▶ _WHAT THIS TASK INVOLVES_
Retype, exactly as they appear below, the lines between the line holding "At the DFT-PBEsol level, tetragonal" and the line holding "CsDy2CuS4 [Cmcm] was", both ends included.

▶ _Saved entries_
::::::
Computed values

At the DFT-PBE level, a 2D slab of SnBiSbS<sub>4</sub> shows an E<sub>form</sub> of -0.31 eV per atom.

At the MACE-MPA-0+D3(BJ) (machine-learned potential) level, rhombohedral BaSc<sub>2</sub>TiO<sub>6</sub> (space group R32) shows an E<sub>form</sub> of -3.23 eV per atom.

According to RPBE, monoclinic Nb<sub>6</sub>C<sub>5</sub> (space group C2/m) (remark: doubtful: it includes the strain energy of another functional's geometry) has an E<sub>form</sub> of -0.68 eV per atom.

According to PET-MAD-S 1.6 (machine-learned potential), BaSnF6 (space group P2/m) has an E<sub>form</sub> of -3.01 eV per atom.

At the DFT-PBEsol level, tetragonal ordered Hf<sub>0.25</sub>Ti<sub>0.75</sub>O<sub>2</sub> (space group P-42m) shows an E<sub>form</sub> of -3.14 eV per atom.

According to DFT-PBE, monoclinic In<sub>6</sub>P<sub>2</sub>As<sub>3</sub>Sb (space group Cm) (remark: doubtful: it includes the strain energy of another functional's geometry) has an E<sub>form</sub> of -0.19 eV per atom.

At the DFT-PBEsol level, GeSc2S4 (space group I-4m2) shows an E<sub>form</sub> of -1.42 eV per atom.

At the PET-OMat-S (machine-learned potential) level, orthorhombic LaTaSe<sub>4</sub> (space group Cmc2<sub>1</sub>) shows an E<sub>form</sub> of -1.11 eV per atom.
Rb2UCl4F2 [C2/m] was studied in r2SCAN+U, where its m*_DOS (electrons) equals 19 m_0, its conduction band effective density of states Nc at 300 K equals 2.1e+21 per cm³, its separation between the lowest conduction band and the next one of the same spin equals 0.00 eV, its E_CBM(opposite spin) − E_CBM equals 0.66 eV, its mh equals 12 m_0 and its hole DOS effective mass equals 5.7 m_0.
CsDy2CuS4 [Cmcm] was studied in r2SCAN meta-GGA, where its m*_DOS (electrons) equals 0.82 m_0, its conduction band effective density of states Nc at 300 K equals 1.9e+19 per cm³, its energy offset of the second conduction band from the first equals 0.03 eV, its mh equals 2.1 m_0, its hole DOS effective mass equals 3.8 m_0 and its effective density of states in the valence band at 300 K equals 1.8e+20 per cm³.
Within r2SCAN meta-GGA, Cs2HgZn2H6 [P-1] is found to have a m*_DOS (electrons) of 0.84 m_0, a conduction band effective density of states Nc at 300 K of 1.9e+19 per cm³, an energy offset of the second conduction band from the first of 0.88 eV, a mh of 0.88 m_0, a hole DOS effective mass of 1.3 m_0 and an effective density of states in the valence band at 300 K of 3.9e+19 per cm³.
LiZnFeF6 [P321] was studied in r2SCAN+U, where its m*_DOS (electrons) equals 34 m_0, its conduction band effective density of states Nc at 300 K equals 5e+21 per cm³, its separation between the lowest conduction band and the next one of the same spin equals 0.00 eV, its mh equals 10 m_0, its hole DOS effective mass equals 13 m_0 and its effective density of states in the valence band at 300 K equals 1.1e+21 per cm³.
::::::
▶ _SOLUTION BELOW_
At the DFT-PBEsol level, tetragonal ordered Hf<sub>0.25</sub>Ti<sub>0.75</sub>O<sub>2</sub> (space group P-42m) shows an E<sub>form</sub> of -3.14 eV per atom.

According to DFT-PBE, monoclinic In<sub>6</sub>P<sub>2</sub>As<sub>3</sub>Sb (space group Cm) (remark: doubtful: it includes the strain energy of another functional's geometry) has an E<sub>form</sub> of -0.19 eV per atom.

At the DFT-PBEsol level, GeSc2S4 (space group I-4m2) shows an E<sub>form</sub> of -1.42 eV per atom.

At the PET-OMat-S (machine-learned potential) level, orthorhombic LaTaSe<sub>4</sub> (space group Cmc2<sub>1</sub>) shows an E<sub>form</sub> of -1.11 eV per atom.
Rb2UCl4F2 [C2/m] was studied in r2SCAN+U, where its m*_DOS (electrons) equals 19 m_0, its conduction band effective density of states Nc at 300 K equals 2.1e+21 per cm³, its separation between the lowest conduction band and the next one of the same spin equals 0.00 eV, its E_CBM(opposite spin) − E_CBM equals 0.66 eV, its mh equals 12 m_0 and its hole DOS effective mass equals 5.7 m_0.
CsDy2CuS4 [Cmcm] was studied in r2SCAN meta-GGA, where its m*_DOS (electrons) equals 0.82 m_0, its conduction band effective density of states Nc at 300 K equals 1.9e+19 per cm³, its energy offset of the second conduction band from the first equals 0.03 eV, its mh equals 2.1 m_0, its hole DOS effective mass equals 3.8 m_0 and its effective density of states in the valence band at 300 K equals 1.8e+20 per cm³.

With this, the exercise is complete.